### Your assignment:
Carry over every entry exactly as it appears in the records.
::: Working data :::
Learned estimates of DFT results for possibly hypothetical materials.

We ran ML-r²SCAN on Ba2Hf3S6 [P4/mmm, #123] and found that its ρλ product along the best axis is 22.6 ×10⁻¹⁶ Ω m².
When LiGeSbF6 [P3] is calculated with ML-r²SCAN+rVV10, the vib. free energy (298 K) is 3 meV atom⁻¹.
When TlVSe2(TeSe3) [P212121] is calculated with ML-r²SCAN, the effective longitudinal optical phonon frequency is 12.0 meV.
When Cs2CaH4 [I4/mmm, #139] is calculated with ML-r²SCAN, the polaronic electron mass is 1.14 m₀.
:::
### Solution to this exercise:
Learned estimates of DFT results for possibly hypothetical materials.

We ran ML-r²SCAN on Ba2Hf3S6 [P4/mmm, #123] and found that its ρλ product along the best axis is 22.6 ×10⁻¹⁶ Ω m².
When LiGeSbF6 [P3] is calculated with ML-r²SCAN+rVV10, the vib. free energy (298 K) is 3 meV atom⁻¹.
When TlVSe2(TeSe3) [P212121] is calculated with ML-r²SCAN, the effective longitudinal optical phonon frequency is 12.0 meV.
When Cs2CaH4 [I4/mmm, #139] is calculated with ML-r²SCAN, the polaronic electron mass is 1.14 m₀.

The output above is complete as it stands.